THE PROBLEM>
Using the entries below, transcribe exactly the line containing "Within ML-r2SCAN, Nb₄Ge" and each line that follows it to the end.

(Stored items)
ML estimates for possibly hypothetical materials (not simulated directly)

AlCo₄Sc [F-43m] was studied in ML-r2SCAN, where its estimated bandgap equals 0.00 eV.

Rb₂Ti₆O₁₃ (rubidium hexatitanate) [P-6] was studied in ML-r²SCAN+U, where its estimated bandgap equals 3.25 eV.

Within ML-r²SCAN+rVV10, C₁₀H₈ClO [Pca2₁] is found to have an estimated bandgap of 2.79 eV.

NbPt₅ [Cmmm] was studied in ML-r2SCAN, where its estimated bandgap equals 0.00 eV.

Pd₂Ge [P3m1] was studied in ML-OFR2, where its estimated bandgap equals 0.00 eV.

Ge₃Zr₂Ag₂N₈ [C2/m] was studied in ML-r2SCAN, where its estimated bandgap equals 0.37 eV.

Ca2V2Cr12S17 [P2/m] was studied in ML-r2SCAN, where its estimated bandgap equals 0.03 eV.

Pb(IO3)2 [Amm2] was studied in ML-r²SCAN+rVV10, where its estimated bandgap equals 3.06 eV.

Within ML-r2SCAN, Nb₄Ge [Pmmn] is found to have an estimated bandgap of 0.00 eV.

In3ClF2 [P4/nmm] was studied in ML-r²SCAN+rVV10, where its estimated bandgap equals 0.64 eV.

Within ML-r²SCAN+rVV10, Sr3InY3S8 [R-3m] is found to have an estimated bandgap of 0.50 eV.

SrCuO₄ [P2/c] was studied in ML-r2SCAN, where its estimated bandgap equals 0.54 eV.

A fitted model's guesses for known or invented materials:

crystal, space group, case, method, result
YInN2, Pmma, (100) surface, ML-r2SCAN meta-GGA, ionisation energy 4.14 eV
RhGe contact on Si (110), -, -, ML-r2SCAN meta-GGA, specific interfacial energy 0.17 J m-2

ANSWER BELOW>
Within ML-r2SCAN, Nb₄Ge [Pmmn] is found to have an estimated bandgap of 0.00 eV.

In3ClF2 [P4/nmm] was studied in ML-r²SCAN+rVV10, where its estimated bandgap equals 0.64 eV.

Within ML-r²SCAN+rVV10, Sr3InY3S8 [R-3m] is found to have an estimated bandgap of 0.50 eV.

SrCuO₄ [P2/c] was studied in ML-r2SCAN, where its estimated bandgap equals 0.54 eV.

A fitted model's guesses for known or invented materials:

crystal, space group, case, method, result
YInN2, Pmma, (100) surface, ML-r2SCAN meta-GGA, ionisation energy 4.14 eV
RhGe contact on Si (110), -, -, ML-r2SCAN meta-GGA, specific interfacial energy 0.17 J m-2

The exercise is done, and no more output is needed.